» Aim of the exercise:
State the count of lines below in which the word "angstrom" appears, and add nothing.

» Data under study:

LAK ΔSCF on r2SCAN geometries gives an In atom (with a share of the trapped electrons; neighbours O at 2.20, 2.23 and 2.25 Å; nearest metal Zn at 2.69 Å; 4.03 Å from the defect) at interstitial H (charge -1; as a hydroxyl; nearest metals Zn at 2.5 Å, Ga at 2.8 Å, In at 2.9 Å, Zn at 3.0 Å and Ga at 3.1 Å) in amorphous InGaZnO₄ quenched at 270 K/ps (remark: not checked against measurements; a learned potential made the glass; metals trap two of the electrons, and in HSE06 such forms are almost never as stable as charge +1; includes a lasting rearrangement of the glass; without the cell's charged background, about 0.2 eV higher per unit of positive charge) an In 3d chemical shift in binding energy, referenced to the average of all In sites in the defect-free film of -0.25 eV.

...

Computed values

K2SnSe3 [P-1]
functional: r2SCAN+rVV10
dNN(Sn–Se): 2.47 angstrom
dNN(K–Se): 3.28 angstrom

» Solved exercise:
2